» WORK TO BE COMPLETED:
Read the records that follow and state how many lines hold "hole", adding nothing else.

=== Begin Enclosure ===

First-principles data

| crystal | space group | case | method | remark | result |
|---|---|---|---|---|---|
| CdHg2SeTe2 | Cmc21 | (010) surface, 11.7 Å film | HSE12s | - | computed Eg (direct) 1.343 eV |
| magnesium beryllium phosphide MgBe2P2 | P-3m1 | (11-20)-oriented surface, 5.4 Å slab | r²SCAN | - | computed Eg (direct) 1.227 eV |
| Ba2NH | P-3m1 | (11-20)-oriented surface, 3.9 Å slab | SCAN | - | computed Eg (direct) 0.952 eV |
| yttrium tin carbide Y2SnC | P63/mmc | (11-20)-oriented surface, 3.6 Å slab | HSE06 | doubtful | computed Eg (direct) 0.658 eV |
| Ga2Al2BAs5 | R3m | (11-20)-oriented surface, 3.9 Å slab | HISS | - | computed Eg (direct) 2.637 eV |
| magnesium carbide MgC2 | - | (110) thin film, ~14 Å thick, outermost C replaced by Si | HSEsol | - | computed Eg (direct) 2.897 eV |
| cesium sodium scandium hydride Cs2NaScH6 | - | (110) thin film, ~9 Å thick, outermost H replaced by Br | HSE06 | - | computed Eg (direct) 2.320 eV |
| rubidium lithium selenide RbLiSe | P4/nmm | (100)-oriented surface, 16.0 Å slab | HSE06 | - | computed Eg (direct) 3.027 eV |
| lanthanum yttrium copper oxide La2YCu3O6 | C2/m | (110)-oriented surface, 10.8 Å slab | PBEsol | - | computed Eg (direct) 2.285 eV |
| CaSbO4 | P-1 | (110) surface, 11.4 Å film | vdW-DF-cx | - | computed Eg (direct) 2.503 eV |
| Mg2BrI3 | Pm | - | HSE06+D3 | - | computed Eg (direct) 4.541 eV; hole effective mass mh* harmonically averaged over directions 0.681 m₀ |
| barium strontium sulfide Ba2SrS3 | Immm | (001)-oriented surface, 13.2 Å slab | HSEsol+SOC | - | computed Eg (direct) 2.957 eV |
| ScSeS | C2/m | (001)-oriented surface, 10.1 Å slab | HSE06 | - | computed Eg (direct) 2.067 eV |
| TiPtSe4 | C2/m | sheet, 3 layers | r2SCAN+rVV10+SOC | - | computed Eg (direct) 0.804 eV |
| Sn4PtS8Se2 | Cm | 2D slab, layer count 1 | HSE06+D3(BJ) | - | computed Eg (direct) 2.068 eV |
| La2OS2 | - | (010) film, about 8 Å thick (on the ordered crystal's own axes) | HISS | - | computed Eg (direct) 3.473 eV |
| rubidium sodium hydride RbNa2H3 | Immm | (100)-oriented surface, 7.6 Å slab | N12-SX | - | computed Eg (direct) 3.324 eV |
| scandium titanium tantalum oxide ScTiTaO6 | P42nm | (100)-oriented surface, 4.7 Å slab | HSE06 | - | computed Eg (direct) 5.040 eV |
| Ag4TeO5 | I4/m | (001)-oriented surface, 7.8 Å slab | HSE06 | - | computed Eg (direct) 1.574 eV |
| Pb3Zn2S5 | C2/m | (010) surface, 6.1 Å film | HSEsol+SOC | - | computed Eg (direct) 1.187 eV |
| SrPtTeO6 | P312 | (11-20)-oriented surface, 5.2 Å slab | HSE06 | - | computed Eg (direct) 1.608 eV |
| BaHOCl | Pnma | (010)-oriented surface, 11.9 Å slab | HSE12 | - | computed Eg (direct) 6.084 eV |
| CsKZnSn intermetallic | Ama2 | - | HSE06 | - | computed Eg (direct) 1.142 eV; hole effective mass mh* harmonically averaged over directions 1.296 m₀ |
| Mg2Zn3S4Te | R3m | (11-20)-oriented surface, 7.9 Å slab | HSE06 | - | computed Eg (direct) 3.047 eV |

=== End Enclosure ===

» SOLUTION FOR THIS TASK:
2